**WHAT IS NEEDED**:
Please reproduce the data below exactly, from the first line to the last.

**AVAILABLE DATA**:
───
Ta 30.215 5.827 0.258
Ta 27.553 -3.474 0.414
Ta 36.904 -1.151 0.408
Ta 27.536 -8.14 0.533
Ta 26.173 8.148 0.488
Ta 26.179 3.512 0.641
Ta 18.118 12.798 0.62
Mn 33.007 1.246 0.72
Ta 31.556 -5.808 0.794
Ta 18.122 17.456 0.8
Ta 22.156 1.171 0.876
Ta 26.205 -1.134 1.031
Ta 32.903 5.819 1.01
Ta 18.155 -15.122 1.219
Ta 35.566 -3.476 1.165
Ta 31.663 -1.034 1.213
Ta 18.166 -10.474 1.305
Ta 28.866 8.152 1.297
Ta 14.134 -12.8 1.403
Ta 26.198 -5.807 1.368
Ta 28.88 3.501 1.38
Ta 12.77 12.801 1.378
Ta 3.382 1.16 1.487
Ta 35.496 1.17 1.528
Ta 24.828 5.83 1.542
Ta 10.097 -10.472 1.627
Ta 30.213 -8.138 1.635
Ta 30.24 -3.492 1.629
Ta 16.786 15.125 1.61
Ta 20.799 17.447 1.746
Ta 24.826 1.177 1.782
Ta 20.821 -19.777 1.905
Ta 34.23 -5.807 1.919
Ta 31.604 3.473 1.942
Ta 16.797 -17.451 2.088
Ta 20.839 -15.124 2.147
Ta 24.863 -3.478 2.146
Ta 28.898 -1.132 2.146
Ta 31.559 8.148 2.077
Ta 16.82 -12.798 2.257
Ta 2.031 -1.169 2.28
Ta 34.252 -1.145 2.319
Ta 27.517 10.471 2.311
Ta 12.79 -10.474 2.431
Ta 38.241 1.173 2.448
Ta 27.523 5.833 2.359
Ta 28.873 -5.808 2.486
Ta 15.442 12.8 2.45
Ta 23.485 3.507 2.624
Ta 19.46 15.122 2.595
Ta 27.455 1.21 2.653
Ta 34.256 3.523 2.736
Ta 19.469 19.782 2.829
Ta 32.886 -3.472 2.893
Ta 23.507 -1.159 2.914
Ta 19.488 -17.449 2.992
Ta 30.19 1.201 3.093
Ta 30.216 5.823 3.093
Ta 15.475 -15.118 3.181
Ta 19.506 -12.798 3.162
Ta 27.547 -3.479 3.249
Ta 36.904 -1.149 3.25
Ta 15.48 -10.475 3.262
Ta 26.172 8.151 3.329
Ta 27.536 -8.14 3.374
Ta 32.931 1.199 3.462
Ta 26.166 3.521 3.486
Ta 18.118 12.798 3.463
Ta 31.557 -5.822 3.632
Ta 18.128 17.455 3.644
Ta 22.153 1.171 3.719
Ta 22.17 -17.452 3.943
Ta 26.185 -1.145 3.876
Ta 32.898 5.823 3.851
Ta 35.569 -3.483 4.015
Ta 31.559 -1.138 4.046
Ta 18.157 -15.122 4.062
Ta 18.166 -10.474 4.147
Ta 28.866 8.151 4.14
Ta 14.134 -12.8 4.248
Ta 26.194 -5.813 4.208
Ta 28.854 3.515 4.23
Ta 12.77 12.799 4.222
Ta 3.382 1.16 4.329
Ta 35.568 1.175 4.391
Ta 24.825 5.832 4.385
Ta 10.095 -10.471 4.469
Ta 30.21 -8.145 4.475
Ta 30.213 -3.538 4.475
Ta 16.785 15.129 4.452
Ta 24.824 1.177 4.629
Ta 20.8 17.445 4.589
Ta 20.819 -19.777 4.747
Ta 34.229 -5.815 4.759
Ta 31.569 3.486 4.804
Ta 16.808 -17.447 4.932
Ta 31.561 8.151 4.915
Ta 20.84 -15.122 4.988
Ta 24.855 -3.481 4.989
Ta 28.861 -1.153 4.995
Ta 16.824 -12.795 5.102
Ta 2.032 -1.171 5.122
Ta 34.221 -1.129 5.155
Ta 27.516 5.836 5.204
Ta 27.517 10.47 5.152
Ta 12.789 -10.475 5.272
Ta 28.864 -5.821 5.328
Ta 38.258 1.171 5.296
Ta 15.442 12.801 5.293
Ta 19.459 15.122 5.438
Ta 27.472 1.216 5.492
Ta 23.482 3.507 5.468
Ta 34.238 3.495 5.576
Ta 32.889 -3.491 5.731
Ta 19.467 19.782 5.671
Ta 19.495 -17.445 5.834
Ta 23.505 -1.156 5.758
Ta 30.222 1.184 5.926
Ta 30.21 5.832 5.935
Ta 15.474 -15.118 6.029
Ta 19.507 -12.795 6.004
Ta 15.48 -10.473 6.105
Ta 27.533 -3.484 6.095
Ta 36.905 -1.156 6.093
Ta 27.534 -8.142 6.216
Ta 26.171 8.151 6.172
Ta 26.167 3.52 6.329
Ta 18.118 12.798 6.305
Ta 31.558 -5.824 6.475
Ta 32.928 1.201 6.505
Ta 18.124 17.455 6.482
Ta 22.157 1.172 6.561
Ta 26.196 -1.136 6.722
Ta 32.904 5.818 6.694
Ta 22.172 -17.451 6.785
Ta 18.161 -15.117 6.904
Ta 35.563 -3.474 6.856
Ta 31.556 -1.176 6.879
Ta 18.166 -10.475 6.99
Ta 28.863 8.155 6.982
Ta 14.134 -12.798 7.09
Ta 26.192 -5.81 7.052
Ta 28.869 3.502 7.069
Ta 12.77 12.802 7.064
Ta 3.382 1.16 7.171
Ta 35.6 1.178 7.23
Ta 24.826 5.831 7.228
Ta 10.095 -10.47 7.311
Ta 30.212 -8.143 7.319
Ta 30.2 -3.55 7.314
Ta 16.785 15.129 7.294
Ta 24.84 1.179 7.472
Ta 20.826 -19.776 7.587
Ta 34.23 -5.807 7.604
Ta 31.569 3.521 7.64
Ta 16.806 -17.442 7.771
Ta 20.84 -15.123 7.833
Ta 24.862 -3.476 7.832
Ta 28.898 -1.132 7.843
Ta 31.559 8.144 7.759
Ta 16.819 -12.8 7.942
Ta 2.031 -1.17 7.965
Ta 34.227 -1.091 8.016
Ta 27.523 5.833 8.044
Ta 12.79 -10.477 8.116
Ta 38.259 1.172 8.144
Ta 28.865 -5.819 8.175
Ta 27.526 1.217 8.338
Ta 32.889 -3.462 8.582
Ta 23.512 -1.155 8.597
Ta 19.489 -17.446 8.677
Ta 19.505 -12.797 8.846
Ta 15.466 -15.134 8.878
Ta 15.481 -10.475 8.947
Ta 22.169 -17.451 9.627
───
**RESULT OF THIS TASK**:
Ta 30.215 5.827 0.258
Ta 27.553 -3.474 0.414
Ta 36.904 -1.151 0.408
Ta 27.536 -8.14 0.533
Ta 26.173 8.148 0.488
Ta 26.179 3.512 0.641
Ta 18.118 12.798 0.62
Mn 33.007 1.246 0.72
Ta 31.556 -5.808 0.794
Ta 18.122 17.456 0.8
Ta 22.156 1.171 0.876
Ta 26.205 -1.134 1.031
Ta 32.903 5.819 1.01
Ta 18.155 -15.122 1.219
Ta 35.566 -3.476 1.165
Ta 31.663 -1.034 1.213
Ta 18.166 -10.474 1.305
Ta 28.866 8.152 1.297
Ta 14.134 -12.8 1.403
Ta 26.198 -5.807 1.368
Ta 28.88 3.501 1.38
Ta 12.77 12.801 1.378
Ta 3.382 1.16 1.487
Ta 35.496 1.17 1.528
Ta 24.828 5.83 1.542
Ta 10.097 -10.472 1.627
Ta 30.213 -8.138 1.635
Ta 30.24 -3.492 1.629
Ta 16.786 15.125 1.61
Ta 20.799 17.447 1.746
Ta 24.826 1.177 1.782
Ta 20.821 -19.777 1.905
Ta 34.23 -5.807 1.919
Ta 31.604 3.473 1.942
Ta 16.797 -17.451 2.088
Ta 20.839 -15.124 2.147
Ta 24.863 -3.478 2.146
Ta 28.898 -1.132 2.146
Ta 31.559 8.148 2.077
Ta 16.82 -12.798 2.257
Ta 2.031 -1.169 2.28
Ta 34.252 -1.145 2.319
Ta 27.517 10.471 2.311
Ta 12.79 -10.474 2.431
Ta 38.241 1.173 2.448
Ta 27.523 5.833 2.359
Ta 28.873 -5.808 2.486
Ta 15.442 12.8 2.45
Ta 23.485 3.507 2.624
Ta 19.46 15.122 2.595
Ta 27.455 1.21 2.653
Ta 34.256 3.523 2.736
Ta 19.469 19.782 2.829
Ta 32.886 -3.472 2.893
Ta 23.507 -1.159 2.914
Ta 19.488 -17.449 2.992
Ta 30.19 1.201 3.093
Ta 30.216 5.823 3.093
Ta 15.475 -15.118 3.181
Ta 19.506 -12.798 3.162
Ta 27.547 -3.479 3.249
Ta 36.904 -1.149 3.25
Ta 15.48 -10.475 3.262
Ta 26.172 8.151 3.329
Ta 27.536 -8.14 3.374
Ta 32.931 1.199 3.462
Ta 26.166 3.521 3.486
Ta 18.118 12.798 3.463
Ta 31.557 -5.822 3.632
Ta 18.128 17.455 3.644
Ta 22.153 1.171 3.719
Ta 22.17 -17.452 3.943
Ta 26.185 -1.145 3.876
Ta 32.898 5.823 3.851
Ta 35.569 -3.483 4.015
Ta 31.559 -1.138 4.046
Ta 18.157 -15.122 4.062
Ta 18.166 -10.474 4.147
Ta 28.866 8.151 4.14
Ta 14.134 -12.8 4.248
Ta 26.194 -5.813 4.208
Ta 28.854 3.515 4.23
Ta 12.77 12.799 4.222
Ta 3.382 1.16 4.329
Ta 35.568 1.175 4.391
Ta 24.825 5.832 4.385
Ta 10.095 -10.471 4.469
Ta 30.21 -8.145 4.475
Ta 30.213 -3.538 4.475
Ta 16.785 15.129 4.452
Ta 24.824 1.177 4.629
Ta 20.8 17.445 4.589
Ta 20.819 -19.777 4.747
Ta 34.229 -5.815 4.759
Ta 31.569 3.486 4.804
Ta 16.808 -17.447 4.932
Ta 31.561 8.151 4.915
Ta 20.84 -15.122 4.988
Ta 24.855 -3.481 4.989
Ta 28.861 -1.153 4.995
Ta 16.824 -12.795 5.102
Ta 2.032 -1.171 5.122
Ta 34.221 -1.129 5.155
Ta 27.516 5.836 5.204
Ta 27.517 10.47 5.152
Ta 12.789 -10.475 5.272
Ta 28.864 -5.821 5.328
Ta 38.258 1.171 5.296
Ta 15.442 12.801 5.293
Ta 19.459 15.122 5.438
Ta 27.472 1.216 5.492
Ta 23.482 3.507 5.468
Ta 34.238 3.495 5.576
Ta 32.889 -3.491 5.731
Ta 19.467 19.782 5.671
Ta 19.495 -17.445 5.834
Ta 23.505 -1.156 5.758
Ta 30.222 1.184 5.926
Ta 30.21 5.832 5.935
Ta 15.474 -15.118 6.029
Ta 19.507 -12.795 6.004
Ta 15.48 -10.473 6.105
Ta 27.533 -3.484 6.095
Ta 36.905 -1.156 6.093
Ta 27.534 -8.142 6.216
Ta 26.171 8.151 6.172
Ta 26.167 3.52 6.329
Ta 18.118 12.798 6.305
Ta 31.558 -5.824 6.475
Ta 32.928 1.201 6.505
Ta 18.124 17.455 6.482
Ta 22.157 1.172 6.561
Ta 26.196 -1.136 6.722
Ta 32.904 5.818 6.694
Ta 22.172 -17.451 6.785
Ta 18.161 -15.117 6.904
Ta 35.563 -3.474 6.856
Ta 31.556 -1.176 6.879
Ta 18.166 -10.475 6.99
Ta 28.863 8.155 6.982
Ta 14.134 -12.798 7.09
Ta 26.192 -5.81 7.052
Ta 28.869 3.502 7.069
Ta 12.77 12.802 7.064
Ta 3.382 1.16 7.171
Ta 35.6 1.178 7.23
Ta 24.826 5.831 7.228
Ta 10.095 -10.47 7.311
Ta 30.212 -8.143 7.319
Ta 30.2 -3.55 7.314
Ta 16.785 15.129 7.294
Ta 24.84 1.179 7.472
Ta 20.826 -19.776 7.587
Ta 34.23 -5.807 7.604
Ta 31.569 3.521 7.64
Ta 16.806 -17.442 7.771
Ta 20.84 -15.123 7.833
Ta 24.862 -3.476 7.832
Ta 28.898 -1.132 7.843
Ta 31.559 8.144 7.759
Ta 16.819 -12.8 7.942
Ta 2.031 -1.17 7.965
Ta 34.227 -1.091 8.016
Ta 27.523 5.833 8.044
Ta 12.79 -10.477 8.116
Ta 38.259 1.172 8.144
Ta 28.865 -5.819 8.175
Ta 27.526 1.217 8.338
Ta 32.889 -3.462 8.582
Ta 23.512 -1.155 8.597
Ta 19.489 -17.446 8.677
Ta 19.505 -12.797 8.846
Ta 15.466 -15.134 8.878
Ta 15.481 -10.475 8.947
Ta 22.169 -17.451 9.627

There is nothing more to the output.